▶ Task goal
All of the data that follows needs to be printed again, exactly as it reads.

Stored data entries
## B1 lanthanum phosphide
PET-OMAD-S (machine-learned potential) results
remark: without LO-TO splitting
ω_max(Γ): 146 cm^-1

## AgAl [I41/amd]
PBEsol results
remark: without LO-TO splitting
ω_max(Γ): 268 cm^-1

## KZnAs [P63/mmc], +1.5% uniaxial strain along [0001]
PBEsol results
remark: without LO-TO splitting
ω_max(Γ): 243 cm^-1

## TaAu [P4/mmm]
PBEsol results
remark: without LO-TO splitting
ω_max(Γ): 153 cm^-1

## dicalcium nitride [R-3m], +1.5% (0001) biaxial strain, out-of-plane dimension fixed
revPBE results
remark: without LO-TO splitting
ω_max(Γ): 376 cm^-1

## hafnium nitride [P63/mmc], in the NbN lattice
PET-OMat-S (machine-learned potential) results
remark: without LO-TO splitting
ω_max(Γ): 650 cm^-1

## Ti2TaWN2 [P4mm]
PET-OMat-S (machine-learned potential) results
remark: without LO-TO splitting
ω_max(Γ): 544 cm^-1

## hexagonal tungsten carbide [P-6m2], biaxial ε∥ = +0.75%, (10-10) plane
r2SCAN results
remark: without LO-TO splitting
ω_max(Γ): 610 cm^-1

## AlCd2Zr [Fm-3m]
PBEsol results
remark: without LO-TO splitting
ω_max(Γ): 184 cm^-1

## Nowotny–Juza lithium zinc arsenide, biaxial ε∥ = -1%, (001) plane
PBEsol results
remark: without LO-TO splitting
ω_max(Γ): 342 cm^-1

## rocksalt titanium carbide [Fm-3m], under an applied pressure of 9 GPa
MEAM (force field) results
remark: without LO-TO splitting
ω_max(Γ): 687 cm^-1

## fluorite-type Ga2Pt [Fm-3m]
PET-OMAD-S (machine-learned potential) results
remark: without LO-TO splitting
ω_max(Γ): 171 cm^-1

▶ Written answer
## B1 lanthanum phosphide
PET-OMAD-S (machine-learned potential) results
remark: without LO-TO splitting
ω_max(Γ): 146 cm^-1

## AgAl [I41/amd]
PBEsol results
remark: without LO-TO splitting
ω_max(Γ): 268 cm^-1

## KZnAs [P63/mmc], +1.5% uniaxial strain along [0001]
PBEsol results
remark: without LO-TO splitting
ω_max(Γ): 243 cm^-1

## TaAu [P4/mmm]
PBEsol results
remark: without LO-TO splitting
ω_max(Γ): 153 cm^-1

## dicalcium nitride [R-3m], +1.5% (0001) biaxial strain, out-of-plane dimension fixed
revPBE results
remark: without LO-TO splitting
ω_max(Γ): 376 cm^-1

## hafnium nitride [P63/mmc], in the NbN lattice
PET-OMat-S (machine-learned potential) results
remark: without LO-TO splitting
ω_max(Γ): 650 cm^-1

## Ti2TaWN2 [P4mm]
PET-OMat-S (machine-learned potential) results
remark: without LO-TO splitting
ω_max(Γ): 544 cm^-1

## hexagonal tungsten carbide [P-6m2], biaxial ε∥ = +0.75%, (10-10) plane
r2SCAN results
remark: without LO-TO splitting
ω_max(Γ): 610 cm^-1

## AlCd2Zr [Fm-3m]
PBEsol results
remark: without LO-TO splitting
ω_max(Γ): 184 cm^-1

## Nowotny–Juza lithium zinc arsenide, biaxial ε∥ = -1%, (001) plane
PBEsol results
remark: without LO-TO splitting
ω_max(Γ): 342 cm^-1

## rocksalt titanium carbide [Fm-3m], under an applied pressure of 9 GPa
MEAM (force field) results
remark: without LO-TO splitting
ω_max(Γ): 687 cm^-1

## fluorite-type Ga2Pt [Fm-3m]
PET-OMAD-S (machine-learned potential) results
remark: without LO-TO splitting
ω_max(Γ): 171 cm^-1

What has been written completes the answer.